_Exercise goal_: Return exactly the lines that run from the one containing "P 1.999 0 13.635" to the end of the entries, with both ends included.

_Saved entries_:
Relaxed structures: In0.625Ga0.375P/AlAs on AlAs(001)

Each layer is strained to the substrate's lattice, and an alloy is one quasirandom cell.

Bulk In0.625Ga0.375P, strained in its (001) plane (In0.625Ga0.375P), relaxed in r2SCAN+rVV10:
{"group": "Pm", "cell": {"a": 8.012, "b": 8.012, "c": 11.542, "beta": 90.0}, "sites": [["Ga", "1a", 0.5034, 0, 0.5675], ["Ga", "1a", 0.5054, 0, 0.0572], ["Ga", "1a", 0.9952, 0, 0.5664], ["Ga", "1b", 0.5046, 0.5, 0.5688], ["Ga", "2c", 0.745, 0.2456, 0.8083], ["In", "1a", 0.9966, 0, 0.0571], ["In", "1b", 0.5041, 0.5, 0.0579], ["In", "1b", 0.9949, 0.5, 0.5673], ["In", "1b", 0.9956, 0.5, 0.0574], ["In", "2c", 0.2542, 0.2453, 0.8081], ["In", "2c", 0.2554, 0.2451, 0.3168], ["In", "2c", 0.7456, 0.245, 0.3177], ["P", "1a", 0.2491, 0, 0.6729], ["P", "1a", 0.2645, 0, 0.1768], ["P", "1a", 0.737, 0, 0.1816], ["P", "1a", 0.7491, 0, 0.6875], ["P", "1b", 0.2497, 0.5, 0.1875], ["P", "1b", 0.263, 0.5, 0.6824], ["P", "1b", 0.7363, 0.5, 0.6971], ["P", "1b", 0.7502, 0.5, 0.1923], ["P", "2c", 0.502, 0.2502, 0.4554], ["P", "2c", 0.512, 0.2367, 0.9349], ["P", "2c", 0.9874, 0.2501, 0.9247], ["P", "2c", 0.9991, 0.2362, 0.4454]]}

A superlattice of the two layers (24 Al, 24 As, 7 Ga, 17 In and 24 P atoms), relaxed in r2SCAN:
96
Lattice="8.0115 0 0 0 8.0115 0 0 0 34.3128" pbc="T T T"
In 0.007 0 0.705
In 3.998 0 0.702
In 0.008 4.006 0.697
Ga 4 4.006 0.667
P 2.122 4.006 2.101
P 5.891 4.006 2.066
P 2.004 0 2.237
P 6.007 0 2.204
In 2.048 2.045 3.7
In 5.968 2.046 3.654
In 2.048 5.967 3.7
In 5.968 5.965 3.654
P 7.988 2.116 5.147
P 7.988 5.895 5.147
P 4.035 2.003 5.267
P 4.035 6.008 5.267
In 7.965 0 6.545
Ga 7.966 4.006 6.54
Ga 4.049 0 6.566
Ga 4.038 4.006 6.554
P 1.995 4.006 7.757
P 2.108 0 7.867
P 6 4.006 7.933
P 5.899 0 8.044
In 2.038 2.042 9.314
Ga 5.968 2.04 9.314
In 2.038 5.969 9.314
Ga 5.968 5.971 9.314
P 7.908 2.005 10.648
P 7.908 6.006 10.648
P 4.106 2.116 10.775
P 4.106 5.895 10.775
In 4.046 0 12.172
In 7.967 0 12.163
Ga 4.059 4.006 12.193
In 7.979 4.006 12.171
P 2.106 4.006 13.544
P 1.999 0 13.635
P 5.921 4.006 13.637
P 6.009 0 13.727
In 2.023 2.028 15.127
In 2.023 5.984 15.127
In 5.994 2.027 15.19
In 5.994 5.984 15.19
P 0.02 2.022 16.682
P 3.989 2.008 16.72
P 0.02 5.99 16.682
P 3.989 6.004 16.72
Al 0.011 0 17.958
Al 3.998 0 17.988
Al 0.011 4.006 17.984
Al 3.998 4.006 18.004
As 1.995 0 19.389
As 6.019 0 19.371
As 1.999 4.006 19.406
As 6.016 4.006 19.387
Al 2 2 20.797
Al 6.014 2.001 20.785
Al 2 6.011 20.797
Al 6.014 6.011 20.785
As 4.01 2.001 22.194
As 8.01 2.001 22.201
As 4.01 6.011 22.194
As 8.01 6.01 22.201
Al -0.001 0 23.604
Al 4.008 0 23.601
Al 0 4.006 23.603
Al 4.008 4.006 23.6
As 2.004 0 25.005
As 6.009 0 25.008
As 2.003 4.006 25.008
As 6.01 4.006 25.01
Al 2.001 2.001 26.412
Al 6.012 2.001 26.413
Al 2.001 6.011 26.412
Al 6.012 6.011 26.413
As 0.001 1.994 27.825
As 4.007 2.001 27.812
As 0.001 6.017 27.825
As 4.007 6.011 27.812
Al 4.008 0 29.219
Al 0 4.006 29.217
Al 4.007 4.006 29.21
Al 0 0 29.251
As 2.023 0 30.646
As 5.99 0 30.65
As 2.007 4.006 30.613
As 6.006 4.006 30.617
Al 2.023 2.018 32.036
Al 5.989 2.018 32.043
Al 2.023 5.993 32.036
Al 5.989 5.994 32.043
As 0.005 2 33.382
As 0.005 6.011 33.382
As 4.002 2.089 33.467
As 4.002 5.922 33.467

_Response to this task_:
P 1.999 0 13.635
P 5.921 4.006 13.637
P 6.009 0 13.727
In 2.023 2.028 15.127
In 2.023 5.984 15.127
In 5.994 2.027 15.19
In 5.994 5.984 15.19
P 0.02 2.022 16.682
P 3.989 2.008 16.72
P 0.02 5.99 16.682
P 3.989 6.004 16.72
Al 0.011 0 17.958
Al 3.998 0 17.988
Al 0.011 4.006 17.984
Al 3.998 4.006 18.004
As 1.995 0 19.389
As 6.019 0 19.371
As 1.999 4.006 19.406
As 6.016 4.006 19.387
Al 2 2 20.797
Al 6.014 2.001 20.785
Al 2 6.011 20.797
Al 6.014 6.011 20.785
As 4.01 2.001 22.194
As 8.01 2.001 22.201
As 4.01 6.011 22.194
As 8.01 6.01 22.201
Al -0.001 0 23.604
Al 4.008 0 23.601
Al 0 4.006 23.603
Al 4.008 4.006 23.6
As 2.004 0 25.005
As 6.009 0 25.008
As 2.003 4.006 25.008
As 6.01 4.006 25.01
Al 2.001 2.001 26.412
Al 6.012 2.001 26.413
Al 2.001 6.011 26.412
Al 6.012 6.011 26.413
As 0.001 1.994 27.825
As 4.007 2.001 27.812
As 0.001 6.017 27.825
As 4.007 6.011 27.812
Al 4.008 0 29.219
Al 0 4.006 29.217
Al 4.007 4.006 29.21
Al 0 0 29.251
As 2.023 0 30.646
As 5.99 0 30.65
As 2.007 4.006 30.613
As 6.006 4.006 30.617
Al 2.023 2.018 32.036
Al 5.989 2.018 32.043
Al 2.023 5.993 32.036
Al 5.989 5.994 32.043
As 0.005 2 33.382
As 0.005 6.011 33.382
As 4.002 2.089 33.467
As 4.002 5.922 33.467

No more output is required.